ABOUT THIS TASK - Beginning with the line that contains "potential of 3.4 eV.", output each line below exactly through the last one, both included, and nothing else.

SUPPLIED DATA -
First-principles data

At the strained cells' levels (r2SCAN, without spin-orbit coupling) level, Cu2Al2SeS3 (space group C2) shows a holes' deformation potential of 0.6 eV.

According to strained cells' levels (r2SCAN, without spin-orbit coupling), MgGa2Te4 (space group I-4) has a holes' deformation potential of 1.2 eV.

At the strained cells' levels (r2SCAN, without spin-orbit coupling) level, GaAlAsP (space group R3m) shows a holes' deformation potential of 3.5 eV.

At the strained cells' levels (r2SCAN, without spin-orbit coupling) level, Ag2BeSiTe4 (space group I-42m) (temperature: 900, bands: hse06, carriers: holes, doping: 19) shows a holes' deformation potential of 2.5 eV.

At the strained cells' levels (r2SCAN, without spin-orbit coupling) level, CsK2Ag3As2 (space group R-3m) shows a holes' deformation potential of 1.5 eV.

According to strained cells' levels (r2SCAN, without spin-orbit coupling), NaBeAs (space group P63/mmc) has a holes' deformation potential of 3.2 eV.

At the strained cells' levels (r2SCAN, without spin-orbit coupling) level, chalcopyrite lithium indium telluride shows a holes' deformation potential of 1.1 eV.

At the strained cells' levels (r2SCAN, without spin-orbit coupling) level, B4 magnesium selenide shows a holes' deformation potential of 2.9 eV.

According to strained cells' levels (r2SCAN, without spin-orbit coupling), Cd2GeSiP4 (space group I-4) (temperature: 900, bands: hse06, carriers: holes, doping: 19) has a holes' deformation potential of 1.0 eV.

According to strained cells' levels (r2SCAN, without spin-orbit coupling), Na2MgGeO4 (space group Pc) has a holes' deformation potential of 2.5 eV.

At the strained cells' levels (r2SCAN, without spin-orbit coupling) level, BeCdGe2P4 (space group I-4) shows a holes' deformation potential of 2.5 eV.

At the strained cells' levels (r2SCAN, without spin-orbit coupling) level, Li2CdSnS4 (space group Pmn21) shows a holes' deformation potential of 1.7 eV.

According to strained cells' levels (r2SCAN, without spin-orbit coupling), Cu2Ga2Te3S (space group C2) has a holes' deformation potential of 2.0 eV.

According to strained cells' levels (r2SCAN, without spin-orbit coupling), ScSbS3 (space group P21/m) has a holes' deformation potential of 1.7 eV.

At the strained cells' levels (r2SCAN, without spin-orbit coupling) level, K2Mg3SiP4 (space group C222) shows a holes' deformation potential of 2.0 eV.

According to strained cells' levels (r2SCAN, without spin-orbit coupling), clinopyroxene MgGeO3 (space group C2/c) has a holes' deformation potential of 1.8 eV.

At the strained cells' levels (r2SCAN, without spin-orbit coupling) level, Cu2SiTe3 (space group Cc) (temperature: 600, bands: hse06, carriers: holes, doping: 19) shows a holes' deformation potential of 2.5 eV.

According to strained cells' levels (r2SCAN, without spin-orbit coupling), Sc2SnTe4 (space group Pnma) (temperature: 300, bands: hse06, carriers: holes, doping: 19) has a holes' deformation potential of 1.7 eV.

At the strained cells' levels (r2SCAN, without spin-orbit coupling) level, MgHgSe2 (space group Pmn21) shows a holes' deformation potential of 1.6 eV.

At the strained cells' levels (r2SCAN, without spin-orbit coupling) level, NaNbSe2 (space group P63/mmc) shows a holes' deformation potential of 2.2 eV.

According to strained cells' levels (r2SCAN, without spin-orbit coupling), Cu2SnBr6 (space group R-3) has a holes' deformation potential of 0.8 eV.

At the strained cells' levels (r2SCAN, without spin-orbit coupling) level, Cu2MgSiS4 (space group Pmn21) shows a holes' deformation potential of 0.7 eV.

According to strained cells' levels (r2SCAN, without spin-orbit coupling), Cu2BeSnTe4 (space group I-4) has a holes' deformation potential of 2.1 eV.

According to strained cells' levels (r2SCAN, without spin-orbit coupling), Sn2SiS6 (space group C2/c) has a holes' deformation potential of 1.2 eV.

At the strained cells' levels (r2SCAN, without spin-orbit coupling) level, La2OSe2 (space group P21/c) shows a holes' deformation potential of 2.7 eV.

According to strained cells' levels (r2SCAN, without spin-orbit coupling), Ba3SbBO3 (space group P63/mmc) has a holes' deformation potential of 2.0 eV.

According to strained cells' levels (r2SCAN, without spin-orbit coupling), Ag2ZnIn2S5 (space group C2221) (temperature: 900, bands: hse06, carriers: holes, doping: 19) has a holes' deformation potential of 2.3 eV.

According to strained cells' levels (r2SCAN, without spin-orbit coupling), Mg3CdO4 (space group Pmn21) has a holes' deformation potential of 2.9 eV.

According to strained cells' levels (r2SCAN, without spin-orbit coupling), rock-salt MgS (space group Fm-3m) has a holes' deformation potential of 1.4 eV.

At the strained cells' levels (r2SCAN, without spin-orbit coupling) level, GaAlN2 (space group P3m1) shows a holes' deformation potential of 3.4 eV.

According to strained cells' levels (r2SCAN, without spin-orbit coupling), Cu2Ga2TeSe3 (space group C2) has a holes' deformation potential of 2.0 eV.

According to strained cells' levels (r2SCAN, without spin-orbit coupling), NaInS2 (space group R-3m) has a holes' deformation potential of 2.1 eV.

THE ANSWER -
At the strained cells' levels (r2SCAN, without spin-orbit coupling) level, GaAlN2 (space group P3m1) shows a holes' deformation potential of 3.4 eV.

According to strained cells' levels (r2SCAN, without spin-orbit coupling), Cu2Ga2TeSe3 (space group C2) has a holes' deformation potential of 2.0 eV.

According to strained cells' levels (r2SCAN, without spin-orbit coupling), NaInS2 (space group R-3m) has a holes' deformation potential of 2.1 eV.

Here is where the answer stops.